TASK GOAL
Where a line below includes the word "lowest", copy that line.

MATERIAL FOR THIS TASK
..........

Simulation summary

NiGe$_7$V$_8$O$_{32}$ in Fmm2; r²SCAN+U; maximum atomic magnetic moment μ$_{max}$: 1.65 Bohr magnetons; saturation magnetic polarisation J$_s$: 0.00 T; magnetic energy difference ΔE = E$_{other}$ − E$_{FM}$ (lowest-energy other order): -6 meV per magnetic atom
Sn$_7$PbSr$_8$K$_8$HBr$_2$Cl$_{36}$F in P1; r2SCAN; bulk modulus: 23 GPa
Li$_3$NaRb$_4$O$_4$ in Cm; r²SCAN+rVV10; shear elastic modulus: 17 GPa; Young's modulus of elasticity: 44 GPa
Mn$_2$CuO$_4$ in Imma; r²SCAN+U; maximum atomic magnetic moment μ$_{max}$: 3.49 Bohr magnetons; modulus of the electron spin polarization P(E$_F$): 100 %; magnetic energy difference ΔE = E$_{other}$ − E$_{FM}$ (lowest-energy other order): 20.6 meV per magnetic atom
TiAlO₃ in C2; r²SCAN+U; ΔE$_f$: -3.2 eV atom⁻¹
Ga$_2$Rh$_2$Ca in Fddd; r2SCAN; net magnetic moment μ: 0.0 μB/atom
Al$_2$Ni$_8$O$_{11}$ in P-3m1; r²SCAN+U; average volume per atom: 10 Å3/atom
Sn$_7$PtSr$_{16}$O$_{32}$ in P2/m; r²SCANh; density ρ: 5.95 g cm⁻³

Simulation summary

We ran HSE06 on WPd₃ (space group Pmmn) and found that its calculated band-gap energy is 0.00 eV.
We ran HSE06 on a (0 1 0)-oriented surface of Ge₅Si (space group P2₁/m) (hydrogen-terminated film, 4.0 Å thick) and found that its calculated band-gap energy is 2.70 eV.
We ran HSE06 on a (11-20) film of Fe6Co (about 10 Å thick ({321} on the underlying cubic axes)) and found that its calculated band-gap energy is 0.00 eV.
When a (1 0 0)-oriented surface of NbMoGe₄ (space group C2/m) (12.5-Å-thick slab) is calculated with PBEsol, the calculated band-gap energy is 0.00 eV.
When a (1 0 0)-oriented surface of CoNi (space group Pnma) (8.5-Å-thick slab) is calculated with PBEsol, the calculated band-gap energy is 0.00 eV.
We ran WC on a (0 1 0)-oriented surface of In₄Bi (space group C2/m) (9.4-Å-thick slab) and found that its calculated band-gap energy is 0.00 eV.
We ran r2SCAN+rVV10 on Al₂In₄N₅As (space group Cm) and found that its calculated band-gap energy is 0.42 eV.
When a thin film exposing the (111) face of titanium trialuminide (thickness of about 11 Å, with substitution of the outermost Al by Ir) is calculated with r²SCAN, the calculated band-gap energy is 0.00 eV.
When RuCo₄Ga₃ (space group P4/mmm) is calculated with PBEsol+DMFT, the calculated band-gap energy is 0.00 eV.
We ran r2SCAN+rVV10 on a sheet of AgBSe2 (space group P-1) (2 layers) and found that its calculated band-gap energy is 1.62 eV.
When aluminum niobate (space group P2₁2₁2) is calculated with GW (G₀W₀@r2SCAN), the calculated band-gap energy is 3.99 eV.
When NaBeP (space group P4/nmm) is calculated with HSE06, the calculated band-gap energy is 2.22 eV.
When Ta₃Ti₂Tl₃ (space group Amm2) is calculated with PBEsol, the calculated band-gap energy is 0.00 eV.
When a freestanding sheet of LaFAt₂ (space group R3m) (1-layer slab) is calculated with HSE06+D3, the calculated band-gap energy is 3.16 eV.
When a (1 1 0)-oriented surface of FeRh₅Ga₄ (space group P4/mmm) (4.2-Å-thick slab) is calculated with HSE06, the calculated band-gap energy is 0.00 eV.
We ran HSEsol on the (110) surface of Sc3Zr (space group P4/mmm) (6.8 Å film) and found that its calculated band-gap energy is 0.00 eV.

..........

ANSWER TO THIS TASK
NiGe$_7$V$_8$O$_{32}$ in Fmm2; r²SCAN+U; maximum atomic magnetic moment μ$_{max}$: 1.65 Bohr magnetons; saturation magnetic polarisation J$_s$: 0.00 T; magnetic energy difference ΔE = E$_{other}$ − E$_{FM}$ (lowest-energy other order): -6 meV per magnetic atom
Mn$_2$CuO$_4$ in Imma; r²SCAN+U; maximum atomic magnetic moment μ$_{max}$: 3.49 Bohr magnetons; modulus of the electron spin polarization P(E$_F$): 100 %; magnetic energy difference ΔE = E$_{other}$ − E$_{FM}$ (lowest-energy other order): 20.6 meV per magnetic atom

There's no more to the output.